-- ASSIGNED TASK --
Which lines of the records contain "compound"? Collect every one of them.

+++ INFORMATION GIVEN +++

Computed values

H2O2-induced oxidation in water of the Al–Sb linkage in an Al(OH)2(H2O)–SbH2 cluster representing AlSb, 3 further explicit waters, etchant at 1 mol/L, multistep oxidation by PBE0-D3(BJ)/SMD//B3LYP-D4 (remark: this method missed its lab check; the metal has fewer neighbors than in many solids, so may react far more easily than its film; the metal may hold too few waters; ωB97M-V's barriers on metals are below measured ones) => ΔG‡(25 °C, largest rise from reactants or any earlier minimum) 46.2 kJ/mol, base-10 logarithm of the per-bond Eyring rate in s⁻¹ at 25 °C and an etchant concentration of 1 mol L⁻¹ 4.7
aqueous Ta-O scission with H2O2 as the etching species (no O-O cleavage, TaO(OH)2-OTaO(OH)2 cluster for Ta2O5), 3 further explicit waters, etchant at 1 mol/L, an alternative to the lowest path found, a path on which the metal first binds the new group by ωB97M-V/SMD//B3LYP-D4 (remark: this method missed its lab check; the metal has fewer neighbors than in many solids, so may react far more easily than its film; the metal may hold too few waters; ωB97M-V's barriers on metals are below measured ones; forms with a further bridge, which can be much lower, were left out) => ΔG‡(25 °C, largest rise from reactants or any earlier minimum) 70.1 kJ/mol
aqueous Si–N bond cleavage in SiF3-NHSiH3 (Si3N4 cluster model) by H2O with the assistance of HF, 3 further explicit waters, etchant at 1 mol/L, an alternative to the lowest path found, associative path by PBE0-D3(BJ)/SMD//B3LYP-D4 (remark: this method missed its lab check; rough, as a constrained structure stands in for a saddle; ωB97M-V's Si-N barriers are far below those from measured etch rates) => ΔG‡(25 °C, largest rise from reactants or any earlier minimum) 68.0 kJ/mol
the aqueous oxidation of the Ge-H bond of Ge(OH)3-H by H2O2, 3 further explicit waters, etchant at 1 mol/L, multistep oxidation by ωB97M-V/SMD//B3LYP-D4 (remark: this method missed its lab check; probably too high, as this functional overestimates saddles with a long O-O bond; ωB97M-V's barriers for Ge and SiGe are far above those from measured etch rates) => ΔG‡(25 °C, largest rise from reactants or any earlier minimum) 139.9 kJ/mol, base-10 logarithm of the per-bond Eyring rate in s⁻¹ at 25 °C and an etchant concentration of 1 mol L⁻¹ -11.7, log_10 of the per-bond second-order Eyring rate constant (M⁻¹ s⁻¹) at 25 °C in the dilute limit -11.7
Si–Si acid hydrolysis of Si(SiH3)(OH)2-SiH3 (silicon cluster model, aqueous, with H3O⁺), 3 further explicit waters, etchant at 1 mol/L, an alternative to the lowest path found, associative path by ωB97M-V/C-PCM//B3LYP-D4 (remark: this method missed its lab check; probably too high, as the hydronium must stay beside the bond) => ΔG‡(25 °C, largest rise from reactants or any earlier minimum) 168.5 kJ/mol
Si-Si scission by H2O(l) (Si model cluster: Si(SiH3)(OH)F-SiH3), 3 further explicit waters, in pure water, an alternative to the lowest path found, associative path by r²SCAN-D4/SMD//B3LYP-D4 (remark: this method missed its lab check) => ΔG‡(25 °C, largest rise from reactants or any earlier minimum) 76.8 kJ/mol
peracetic acid (PAA) oxidation of the Si–Si bond of the Si model cluster SiF3–SiH3 in aqueous solution, 3 further explicit waters, etchant at 1 mol/L, multistep oxidation by ωB97M-V/SMD//B3LYP-D4 (remark: this method missed its lab check) => ΔG‡(25 °C, largest rise from reactants or any earlier minimum) 52.5 kJ/mol, base-10 logarithm of the per-bond Eyring rate in s⁻¹ at 25 °C and an etchant concentration of 1 mol L⁻¹ 3.6, log_10 of the per-bond second-order Eyring rate constant (M⁻¹ s⁻¹) at 25 °C in the dilute limit 3.6
Si–Cl bond rupture in liquid water by H2O attack on SiH(SiH3)2–Cl (a model cluster for halogen-etched Si), 3 further explicit waters, in pure water, an alternative to the lowest path found, direct path with no adduct by ωB97M-V/C-PCM//B3LYP-D4 (remark: this method missed its lab check) => ΔG‡(25 °C, largest rise from reactants or any earlier minimum) 42.0 kJ/mol
reaction of H3PO4 with SiF3–OSi(OH)3 (model compound for SiO2) that cleaves the Si–O linkage in aqueous solution, 3 further explicit waters, etchant at 1 mol/L, an alternative to the lowest path found, associative path by PBE0-D3(BJ)/SMD//B3LYP-D4 (remark: this method missed its lab check) => ΔG‡(25 °C, largest rise from reactants or any earlier minimum) 60.2 kJ/mol
aqueous cleavage of the Si-Ge bond of Si(OSiH3)(GeH3)2-GeH3 (a cluster model of SiGe under its native oxide) by F⁻, 3 further explicit waters, etchant at 1 mol/L, associative path by r²SCAN-D4/SMD//B3LYP-D4 (remark: this method missed its lab check; ωB97M-V's barriers for Ge and SiGe are far above those from measured etch rates) => ΔG‡(25 °C, largest rise from reactants or any earlier minimum) 64.9 kJ/mol, base-10 logarithm of the per-bond Eyring rate in s⁻¹ at 25 °C and an etchant concentration of 1 mol L⁻¹ 1.4
hydrolytic cleavage of the germanium–oxygen bond of the GeO2 model compound Ge(OH)3-OGe(OH)3 facilitated by aqueous NH3, 3 further explicit waters, etchant at 1 mol/L, associative path by r²SCAN-D4/SMD//B3LYP-D4 (remark: this method missed its lab check) => ΔG‡(25 °C, largest rise from reactants or any earlier minimum) 28.0 kJ/mol, base-10 logarithm of the per-bond Eyring rate in s⁻¹ at 25 °C and an etchant concentration of 1 mol L⁻¹ 7.9
aqueous-phase oxidation of the Ge-H bond in the GeH(GeH3)2-H cluster model of Ge by the HO2⁻ anion, 6 further explicit waters, etchant at 1 mol/L, one-step oxidation by PBE0-D3(BJ)/SMD//B3LYP-D4 (remark: this method missed its lab check; ωB97M-V's barriers for Ge and SiGe are far above those from measured etch rates) => ΔG‡(25 °C, largest rise from reactants or any earlier minimum) 108.4 kJ/mol, base-10 logarithm of the per-bond Eyring rate in s⁻¹ at 25 °C and an etchant concentration of 1 mol L⁻¹ -6.2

+++

-- WRITTEN REPLY --
reaction of H3PO4 with SiF3–OSi(OH)3 (model compound for SiO2) that cleaves the Si–O linkage in aqueous solution, 3 further explicit waters, etchant at 1 mol/L, an alternative to the lowest path found, associative path by PBE0-D3(BJ)/SMD//B3LYP-D4 (remark: this method missed its lab check) => ΔG‡(25 °C, largest rise from reactants or any earlier minimum) 60.2 kJ/mol
hydrolytic cleavage of the germanium–oxygen bond of the GeO2 model compound Ge(OH)3-OGe(OH)3 facilitated by aqueous NH3, 3 further explicit waters, etchant at 1 mol/L, associative path by r²SCAN-D4/SMD//B3LYP-D4 (remark: this method missed its lab check) => ΔG‡(25 °C, largest rise from reactants or any earlier minimum) 28.0 kJ/mol, base-10 logarithm of the per-bond Eyring rate in s⁻¹ at 25 °C and an etchant concentration of 1 mol L⁻¹ 7.9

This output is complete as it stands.